_Task details:_ From the records below, please repeat exactly the line that has "Task: estimate the ML-r2SCAN", the line that has "A: The smallest principal Drude plasma energy ħω_p is 2.39", and every line between them, and nothing else.

_Entries supplied:_
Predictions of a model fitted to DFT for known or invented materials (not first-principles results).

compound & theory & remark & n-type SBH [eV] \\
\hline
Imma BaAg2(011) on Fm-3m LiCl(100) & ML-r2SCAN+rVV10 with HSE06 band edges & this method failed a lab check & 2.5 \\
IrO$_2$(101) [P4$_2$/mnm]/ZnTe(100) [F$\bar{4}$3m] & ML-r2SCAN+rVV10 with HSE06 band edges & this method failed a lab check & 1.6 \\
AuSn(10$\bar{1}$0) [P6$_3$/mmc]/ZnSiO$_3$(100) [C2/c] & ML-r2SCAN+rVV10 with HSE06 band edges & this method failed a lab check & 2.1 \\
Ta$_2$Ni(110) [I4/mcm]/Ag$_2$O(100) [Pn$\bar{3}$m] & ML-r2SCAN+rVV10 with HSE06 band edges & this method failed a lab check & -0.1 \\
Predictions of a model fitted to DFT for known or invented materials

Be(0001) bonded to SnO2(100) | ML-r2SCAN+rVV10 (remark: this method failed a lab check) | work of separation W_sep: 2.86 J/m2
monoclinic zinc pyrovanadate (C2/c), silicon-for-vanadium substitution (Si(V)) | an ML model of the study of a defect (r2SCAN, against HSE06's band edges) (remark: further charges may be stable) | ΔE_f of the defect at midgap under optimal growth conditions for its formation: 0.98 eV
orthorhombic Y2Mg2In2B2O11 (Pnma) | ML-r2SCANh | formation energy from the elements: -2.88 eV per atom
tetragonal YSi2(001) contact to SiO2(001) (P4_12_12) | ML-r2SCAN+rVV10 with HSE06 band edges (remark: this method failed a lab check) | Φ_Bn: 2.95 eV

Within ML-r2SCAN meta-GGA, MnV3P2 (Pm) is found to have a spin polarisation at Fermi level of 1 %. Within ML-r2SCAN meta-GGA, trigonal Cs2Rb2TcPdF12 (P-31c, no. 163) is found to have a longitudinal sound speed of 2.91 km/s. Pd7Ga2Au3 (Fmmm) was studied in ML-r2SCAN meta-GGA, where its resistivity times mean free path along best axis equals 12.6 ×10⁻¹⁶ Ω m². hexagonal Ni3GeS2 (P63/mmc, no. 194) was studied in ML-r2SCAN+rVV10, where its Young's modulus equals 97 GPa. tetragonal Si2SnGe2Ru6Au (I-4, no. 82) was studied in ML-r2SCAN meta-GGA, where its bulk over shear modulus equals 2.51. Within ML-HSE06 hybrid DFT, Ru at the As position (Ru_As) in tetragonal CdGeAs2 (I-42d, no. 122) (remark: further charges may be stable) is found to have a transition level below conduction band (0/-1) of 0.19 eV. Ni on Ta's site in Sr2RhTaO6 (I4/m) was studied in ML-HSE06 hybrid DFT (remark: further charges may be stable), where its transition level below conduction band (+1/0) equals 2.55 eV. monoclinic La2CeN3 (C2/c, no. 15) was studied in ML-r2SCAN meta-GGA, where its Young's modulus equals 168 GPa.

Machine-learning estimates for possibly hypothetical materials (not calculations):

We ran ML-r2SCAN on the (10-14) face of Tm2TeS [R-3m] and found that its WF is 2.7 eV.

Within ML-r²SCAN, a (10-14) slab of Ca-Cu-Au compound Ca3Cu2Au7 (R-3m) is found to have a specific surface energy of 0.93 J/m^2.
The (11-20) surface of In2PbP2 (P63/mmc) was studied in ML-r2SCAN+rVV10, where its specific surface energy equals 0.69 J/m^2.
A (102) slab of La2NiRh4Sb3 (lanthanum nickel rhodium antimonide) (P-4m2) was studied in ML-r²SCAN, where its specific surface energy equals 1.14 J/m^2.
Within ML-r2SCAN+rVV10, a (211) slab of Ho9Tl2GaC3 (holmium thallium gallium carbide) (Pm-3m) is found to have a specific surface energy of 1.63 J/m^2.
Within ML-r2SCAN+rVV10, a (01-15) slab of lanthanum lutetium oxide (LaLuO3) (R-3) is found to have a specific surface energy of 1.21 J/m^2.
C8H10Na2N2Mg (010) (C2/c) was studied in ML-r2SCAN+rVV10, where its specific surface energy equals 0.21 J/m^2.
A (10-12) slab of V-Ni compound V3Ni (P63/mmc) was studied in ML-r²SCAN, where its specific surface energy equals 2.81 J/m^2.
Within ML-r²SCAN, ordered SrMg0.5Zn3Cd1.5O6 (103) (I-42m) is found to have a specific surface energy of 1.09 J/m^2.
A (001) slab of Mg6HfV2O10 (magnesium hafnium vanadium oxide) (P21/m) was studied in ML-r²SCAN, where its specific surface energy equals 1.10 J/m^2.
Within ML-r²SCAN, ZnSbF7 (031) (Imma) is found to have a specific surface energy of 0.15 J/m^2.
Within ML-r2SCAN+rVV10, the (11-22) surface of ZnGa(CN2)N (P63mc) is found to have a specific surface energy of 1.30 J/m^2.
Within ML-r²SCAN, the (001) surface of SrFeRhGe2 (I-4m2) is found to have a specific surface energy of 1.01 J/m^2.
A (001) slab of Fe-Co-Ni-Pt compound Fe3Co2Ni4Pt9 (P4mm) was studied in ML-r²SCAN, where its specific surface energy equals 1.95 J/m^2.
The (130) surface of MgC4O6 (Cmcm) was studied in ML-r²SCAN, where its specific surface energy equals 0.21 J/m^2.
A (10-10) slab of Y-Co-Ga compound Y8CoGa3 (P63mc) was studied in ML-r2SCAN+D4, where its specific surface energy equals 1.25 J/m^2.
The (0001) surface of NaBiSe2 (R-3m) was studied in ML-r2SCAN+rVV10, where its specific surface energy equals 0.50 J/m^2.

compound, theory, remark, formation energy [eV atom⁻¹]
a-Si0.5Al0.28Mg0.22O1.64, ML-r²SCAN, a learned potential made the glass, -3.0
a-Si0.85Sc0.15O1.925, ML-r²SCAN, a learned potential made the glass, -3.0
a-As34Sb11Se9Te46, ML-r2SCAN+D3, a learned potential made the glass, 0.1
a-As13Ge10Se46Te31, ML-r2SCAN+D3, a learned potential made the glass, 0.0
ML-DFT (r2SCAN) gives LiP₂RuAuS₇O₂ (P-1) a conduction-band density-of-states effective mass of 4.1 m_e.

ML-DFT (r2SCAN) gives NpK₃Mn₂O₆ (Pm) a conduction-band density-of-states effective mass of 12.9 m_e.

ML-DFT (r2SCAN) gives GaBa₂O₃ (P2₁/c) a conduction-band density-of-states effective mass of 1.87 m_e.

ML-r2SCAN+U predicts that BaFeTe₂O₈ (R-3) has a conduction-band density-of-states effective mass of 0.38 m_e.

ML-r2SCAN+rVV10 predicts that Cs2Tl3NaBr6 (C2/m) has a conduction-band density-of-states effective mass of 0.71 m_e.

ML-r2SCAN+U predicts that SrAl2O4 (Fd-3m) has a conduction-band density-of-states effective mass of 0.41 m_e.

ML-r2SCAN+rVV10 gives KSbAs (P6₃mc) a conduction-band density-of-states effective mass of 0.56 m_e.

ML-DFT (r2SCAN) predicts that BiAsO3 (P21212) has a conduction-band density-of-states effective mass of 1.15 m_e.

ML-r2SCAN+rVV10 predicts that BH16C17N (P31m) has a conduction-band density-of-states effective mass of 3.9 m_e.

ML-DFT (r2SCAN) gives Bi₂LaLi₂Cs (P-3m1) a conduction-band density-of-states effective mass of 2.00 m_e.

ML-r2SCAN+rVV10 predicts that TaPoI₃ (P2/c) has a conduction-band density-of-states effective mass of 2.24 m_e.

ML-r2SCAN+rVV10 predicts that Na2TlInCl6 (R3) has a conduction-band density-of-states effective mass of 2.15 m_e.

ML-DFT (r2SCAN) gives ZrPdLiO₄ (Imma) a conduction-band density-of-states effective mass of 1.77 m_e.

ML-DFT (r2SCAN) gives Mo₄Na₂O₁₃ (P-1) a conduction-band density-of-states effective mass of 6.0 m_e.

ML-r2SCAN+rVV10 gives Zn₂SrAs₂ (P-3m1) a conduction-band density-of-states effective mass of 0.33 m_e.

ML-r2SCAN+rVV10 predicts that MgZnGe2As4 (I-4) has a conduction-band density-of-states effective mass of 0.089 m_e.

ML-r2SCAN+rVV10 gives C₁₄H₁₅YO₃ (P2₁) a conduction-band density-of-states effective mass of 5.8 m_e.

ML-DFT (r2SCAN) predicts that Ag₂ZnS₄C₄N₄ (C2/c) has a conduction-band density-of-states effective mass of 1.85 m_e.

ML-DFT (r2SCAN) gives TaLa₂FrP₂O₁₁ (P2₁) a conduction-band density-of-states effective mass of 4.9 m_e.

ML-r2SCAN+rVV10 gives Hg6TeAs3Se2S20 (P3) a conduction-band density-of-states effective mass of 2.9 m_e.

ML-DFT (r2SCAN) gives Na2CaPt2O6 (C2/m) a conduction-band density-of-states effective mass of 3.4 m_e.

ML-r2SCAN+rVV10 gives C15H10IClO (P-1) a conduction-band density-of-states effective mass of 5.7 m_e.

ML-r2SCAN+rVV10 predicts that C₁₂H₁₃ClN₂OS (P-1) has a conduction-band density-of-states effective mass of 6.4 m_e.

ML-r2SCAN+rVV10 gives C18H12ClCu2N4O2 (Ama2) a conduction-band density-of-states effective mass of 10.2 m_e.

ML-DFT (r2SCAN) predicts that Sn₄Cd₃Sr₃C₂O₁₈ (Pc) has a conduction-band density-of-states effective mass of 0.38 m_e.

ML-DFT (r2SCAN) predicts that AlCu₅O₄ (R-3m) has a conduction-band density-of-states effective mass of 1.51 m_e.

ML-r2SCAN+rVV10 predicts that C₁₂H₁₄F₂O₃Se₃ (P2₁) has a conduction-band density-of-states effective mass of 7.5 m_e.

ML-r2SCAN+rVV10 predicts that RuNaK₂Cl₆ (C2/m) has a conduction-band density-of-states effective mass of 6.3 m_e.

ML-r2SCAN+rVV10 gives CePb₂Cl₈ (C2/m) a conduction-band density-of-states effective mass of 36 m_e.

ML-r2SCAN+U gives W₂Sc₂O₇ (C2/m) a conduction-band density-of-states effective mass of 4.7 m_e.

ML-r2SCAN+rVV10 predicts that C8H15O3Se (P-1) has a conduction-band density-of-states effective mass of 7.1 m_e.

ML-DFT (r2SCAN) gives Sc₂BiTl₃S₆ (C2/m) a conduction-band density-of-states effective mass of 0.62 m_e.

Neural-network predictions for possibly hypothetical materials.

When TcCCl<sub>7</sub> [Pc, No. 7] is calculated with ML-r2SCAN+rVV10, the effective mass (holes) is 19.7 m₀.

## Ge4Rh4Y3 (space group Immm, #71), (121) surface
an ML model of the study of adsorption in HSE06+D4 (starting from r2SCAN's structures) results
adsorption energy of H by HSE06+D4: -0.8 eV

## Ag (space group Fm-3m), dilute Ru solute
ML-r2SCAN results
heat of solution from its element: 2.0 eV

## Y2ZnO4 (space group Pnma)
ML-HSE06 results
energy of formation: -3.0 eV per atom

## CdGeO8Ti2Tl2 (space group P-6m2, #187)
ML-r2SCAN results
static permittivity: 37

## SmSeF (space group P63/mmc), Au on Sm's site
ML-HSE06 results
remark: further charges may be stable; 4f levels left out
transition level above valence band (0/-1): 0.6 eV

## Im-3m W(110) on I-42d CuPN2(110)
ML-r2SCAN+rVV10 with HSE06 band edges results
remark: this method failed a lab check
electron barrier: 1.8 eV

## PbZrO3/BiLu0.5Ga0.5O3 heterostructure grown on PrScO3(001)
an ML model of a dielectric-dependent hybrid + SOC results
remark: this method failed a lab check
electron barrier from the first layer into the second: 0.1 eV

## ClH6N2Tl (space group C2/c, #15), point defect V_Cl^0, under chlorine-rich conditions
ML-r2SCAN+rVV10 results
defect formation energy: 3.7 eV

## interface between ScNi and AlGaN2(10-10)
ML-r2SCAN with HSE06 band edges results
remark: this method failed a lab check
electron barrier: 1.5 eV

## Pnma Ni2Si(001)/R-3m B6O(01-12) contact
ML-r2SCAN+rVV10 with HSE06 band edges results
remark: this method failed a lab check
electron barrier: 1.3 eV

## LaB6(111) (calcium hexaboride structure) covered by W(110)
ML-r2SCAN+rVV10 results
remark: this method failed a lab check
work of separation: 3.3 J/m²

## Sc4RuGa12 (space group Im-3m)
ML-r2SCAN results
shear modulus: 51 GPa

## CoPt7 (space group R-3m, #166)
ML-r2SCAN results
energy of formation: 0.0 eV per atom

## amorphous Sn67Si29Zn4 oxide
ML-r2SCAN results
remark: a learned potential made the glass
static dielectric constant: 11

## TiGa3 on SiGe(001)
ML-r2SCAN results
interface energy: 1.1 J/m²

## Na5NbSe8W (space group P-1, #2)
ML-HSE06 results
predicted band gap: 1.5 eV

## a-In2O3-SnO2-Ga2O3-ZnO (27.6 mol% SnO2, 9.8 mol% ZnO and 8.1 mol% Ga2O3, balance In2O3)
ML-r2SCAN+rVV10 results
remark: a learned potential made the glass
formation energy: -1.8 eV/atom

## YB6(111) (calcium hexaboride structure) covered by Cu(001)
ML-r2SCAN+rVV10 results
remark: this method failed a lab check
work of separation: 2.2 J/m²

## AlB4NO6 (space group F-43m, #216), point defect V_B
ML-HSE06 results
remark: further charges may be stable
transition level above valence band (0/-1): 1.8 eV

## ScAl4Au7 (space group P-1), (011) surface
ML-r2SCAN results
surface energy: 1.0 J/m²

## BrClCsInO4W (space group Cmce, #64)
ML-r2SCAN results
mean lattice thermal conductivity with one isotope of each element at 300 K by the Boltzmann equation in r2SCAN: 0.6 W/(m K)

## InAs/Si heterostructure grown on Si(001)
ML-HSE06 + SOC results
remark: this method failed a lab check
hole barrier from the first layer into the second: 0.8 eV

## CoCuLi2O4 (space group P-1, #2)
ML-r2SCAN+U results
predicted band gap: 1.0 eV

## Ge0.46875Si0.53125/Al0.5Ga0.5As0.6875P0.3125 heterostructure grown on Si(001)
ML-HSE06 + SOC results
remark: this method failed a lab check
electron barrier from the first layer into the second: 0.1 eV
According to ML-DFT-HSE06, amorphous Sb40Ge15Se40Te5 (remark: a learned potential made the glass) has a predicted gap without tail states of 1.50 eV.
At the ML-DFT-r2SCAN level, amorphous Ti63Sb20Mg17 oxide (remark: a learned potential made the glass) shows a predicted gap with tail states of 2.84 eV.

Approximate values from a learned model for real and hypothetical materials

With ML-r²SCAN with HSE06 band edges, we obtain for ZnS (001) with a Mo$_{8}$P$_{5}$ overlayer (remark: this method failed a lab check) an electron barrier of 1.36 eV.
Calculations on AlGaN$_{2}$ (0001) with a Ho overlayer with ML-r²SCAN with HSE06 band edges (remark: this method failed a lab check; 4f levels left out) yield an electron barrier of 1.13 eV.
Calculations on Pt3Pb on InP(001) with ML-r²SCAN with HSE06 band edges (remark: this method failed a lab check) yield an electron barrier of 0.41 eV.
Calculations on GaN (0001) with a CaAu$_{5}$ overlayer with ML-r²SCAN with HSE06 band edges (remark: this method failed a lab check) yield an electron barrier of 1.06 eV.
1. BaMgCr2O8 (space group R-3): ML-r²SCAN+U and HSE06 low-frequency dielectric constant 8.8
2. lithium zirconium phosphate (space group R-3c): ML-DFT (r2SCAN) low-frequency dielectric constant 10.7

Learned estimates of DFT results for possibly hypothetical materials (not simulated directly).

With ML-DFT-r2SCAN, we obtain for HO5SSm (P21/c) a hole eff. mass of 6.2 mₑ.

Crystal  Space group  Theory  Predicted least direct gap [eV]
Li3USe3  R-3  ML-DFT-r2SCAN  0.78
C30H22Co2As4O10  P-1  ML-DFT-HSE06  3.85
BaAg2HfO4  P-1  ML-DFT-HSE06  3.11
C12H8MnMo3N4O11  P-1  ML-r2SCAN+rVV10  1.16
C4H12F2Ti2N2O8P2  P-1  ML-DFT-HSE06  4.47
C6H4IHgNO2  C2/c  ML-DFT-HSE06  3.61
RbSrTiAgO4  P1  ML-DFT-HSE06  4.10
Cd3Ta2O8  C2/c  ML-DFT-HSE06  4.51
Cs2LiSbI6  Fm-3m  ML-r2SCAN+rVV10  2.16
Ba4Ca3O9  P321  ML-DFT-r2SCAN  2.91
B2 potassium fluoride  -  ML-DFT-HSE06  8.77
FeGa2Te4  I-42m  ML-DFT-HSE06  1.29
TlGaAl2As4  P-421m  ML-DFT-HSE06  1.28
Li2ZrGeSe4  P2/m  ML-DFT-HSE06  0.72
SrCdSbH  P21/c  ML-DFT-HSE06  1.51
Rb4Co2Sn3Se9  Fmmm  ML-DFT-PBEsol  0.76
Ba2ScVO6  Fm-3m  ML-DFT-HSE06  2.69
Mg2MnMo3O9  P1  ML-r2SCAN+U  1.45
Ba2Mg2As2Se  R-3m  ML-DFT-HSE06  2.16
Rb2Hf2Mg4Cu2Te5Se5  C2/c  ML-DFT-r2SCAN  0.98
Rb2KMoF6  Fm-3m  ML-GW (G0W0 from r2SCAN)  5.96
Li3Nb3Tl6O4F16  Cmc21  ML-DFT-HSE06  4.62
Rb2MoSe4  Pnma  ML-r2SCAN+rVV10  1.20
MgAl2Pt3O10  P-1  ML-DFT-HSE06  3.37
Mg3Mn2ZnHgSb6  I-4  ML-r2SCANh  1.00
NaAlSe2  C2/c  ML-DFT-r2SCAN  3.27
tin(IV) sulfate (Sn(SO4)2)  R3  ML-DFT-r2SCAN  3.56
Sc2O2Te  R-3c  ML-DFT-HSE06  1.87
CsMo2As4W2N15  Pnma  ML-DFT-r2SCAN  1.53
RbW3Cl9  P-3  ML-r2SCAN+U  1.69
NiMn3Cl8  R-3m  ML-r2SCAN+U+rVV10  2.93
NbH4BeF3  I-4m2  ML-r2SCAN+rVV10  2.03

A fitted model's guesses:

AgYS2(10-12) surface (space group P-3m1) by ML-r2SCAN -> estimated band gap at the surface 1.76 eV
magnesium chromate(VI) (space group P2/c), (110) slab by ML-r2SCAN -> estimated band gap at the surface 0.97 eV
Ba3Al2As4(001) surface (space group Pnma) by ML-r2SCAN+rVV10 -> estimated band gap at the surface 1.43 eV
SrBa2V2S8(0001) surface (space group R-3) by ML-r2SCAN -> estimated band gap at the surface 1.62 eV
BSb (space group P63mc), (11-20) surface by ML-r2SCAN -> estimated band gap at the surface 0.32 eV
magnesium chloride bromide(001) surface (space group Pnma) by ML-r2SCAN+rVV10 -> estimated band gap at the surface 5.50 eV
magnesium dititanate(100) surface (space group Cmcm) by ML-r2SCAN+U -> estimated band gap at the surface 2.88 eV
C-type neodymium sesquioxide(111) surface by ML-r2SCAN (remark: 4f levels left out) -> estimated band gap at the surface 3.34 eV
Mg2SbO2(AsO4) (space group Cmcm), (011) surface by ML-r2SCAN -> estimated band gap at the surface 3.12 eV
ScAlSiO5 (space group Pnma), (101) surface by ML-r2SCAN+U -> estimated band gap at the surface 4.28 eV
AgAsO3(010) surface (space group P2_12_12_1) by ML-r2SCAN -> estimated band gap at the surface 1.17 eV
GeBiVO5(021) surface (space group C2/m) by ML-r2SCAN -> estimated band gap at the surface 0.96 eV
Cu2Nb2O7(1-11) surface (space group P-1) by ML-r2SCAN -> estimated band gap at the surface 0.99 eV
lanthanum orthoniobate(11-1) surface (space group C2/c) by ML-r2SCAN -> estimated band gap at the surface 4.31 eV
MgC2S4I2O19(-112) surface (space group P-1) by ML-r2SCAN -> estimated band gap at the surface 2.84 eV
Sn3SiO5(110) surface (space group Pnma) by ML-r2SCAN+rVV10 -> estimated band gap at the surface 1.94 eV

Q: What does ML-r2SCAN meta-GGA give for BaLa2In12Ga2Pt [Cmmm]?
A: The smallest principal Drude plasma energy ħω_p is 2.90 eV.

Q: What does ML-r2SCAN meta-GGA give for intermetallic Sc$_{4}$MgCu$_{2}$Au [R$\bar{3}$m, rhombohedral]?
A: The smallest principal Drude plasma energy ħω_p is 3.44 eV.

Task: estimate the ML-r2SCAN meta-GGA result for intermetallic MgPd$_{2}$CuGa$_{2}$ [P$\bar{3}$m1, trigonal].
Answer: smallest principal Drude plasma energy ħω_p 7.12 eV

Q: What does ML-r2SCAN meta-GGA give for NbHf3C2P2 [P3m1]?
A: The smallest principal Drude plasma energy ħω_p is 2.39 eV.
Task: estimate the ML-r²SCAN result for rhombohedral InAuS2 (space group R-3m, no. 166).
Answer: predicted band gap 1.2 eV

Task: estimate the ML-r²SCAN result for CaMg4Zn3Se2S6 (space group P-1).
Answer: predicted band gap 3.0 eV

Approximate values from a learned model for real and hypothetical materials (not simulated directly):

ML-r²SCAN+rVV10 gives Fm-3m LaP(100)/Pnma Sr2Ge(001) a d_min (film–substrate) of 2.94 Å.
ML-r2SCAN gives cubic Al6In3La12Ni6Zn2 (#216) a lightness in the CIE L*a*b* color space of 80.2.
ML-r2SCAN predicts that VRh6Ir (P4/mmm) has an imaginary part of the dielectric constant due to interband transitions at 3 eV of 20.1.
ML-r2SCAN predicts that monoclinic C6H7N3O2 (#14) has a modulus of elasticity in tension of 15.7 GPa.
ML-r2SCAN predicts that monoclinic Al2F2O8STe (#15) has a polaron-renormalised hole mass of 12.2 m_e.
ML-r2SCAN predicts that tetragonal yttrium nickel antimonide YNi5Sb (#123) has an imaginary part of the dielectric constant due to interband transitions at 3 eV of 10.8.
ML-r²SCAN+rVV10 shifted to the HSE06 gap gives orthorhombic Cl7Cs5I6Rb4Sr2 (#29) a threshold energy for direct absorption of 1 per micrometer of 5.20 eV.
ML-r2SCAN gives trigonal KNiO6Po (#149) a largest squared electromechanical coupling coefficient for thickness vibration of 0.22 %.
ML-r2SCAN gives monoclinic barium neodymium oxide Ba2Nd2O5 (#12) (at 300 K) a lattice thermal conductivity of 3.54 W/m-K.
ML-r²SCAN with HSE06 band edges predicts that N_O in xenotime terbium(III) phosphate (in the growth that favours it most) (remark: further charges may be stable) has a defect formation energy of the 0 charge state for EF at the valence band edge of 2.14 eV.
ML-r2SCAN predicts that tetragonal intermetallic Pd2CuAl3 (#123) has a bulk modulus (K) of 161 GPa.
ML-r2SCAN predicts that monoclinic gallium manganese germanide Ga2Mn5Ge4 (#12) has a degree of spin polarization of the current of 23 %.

_Answer below:_
Task: estimate the ML-r2SCAN meta-GGA result for intermetallic MgPd$_{2}$CuGa$_{2}$ [P$\bar{3}$m1, trigonal].
Answer: smallest principal Drude plasma energy ħω_p 7.12 eV

Q: What does ML-r2SCAN meta-GGA give for NbHf3C2P2 [P3m1]?
A: The smallest principal Drude plasma energy ħω_p is 2.39 eV.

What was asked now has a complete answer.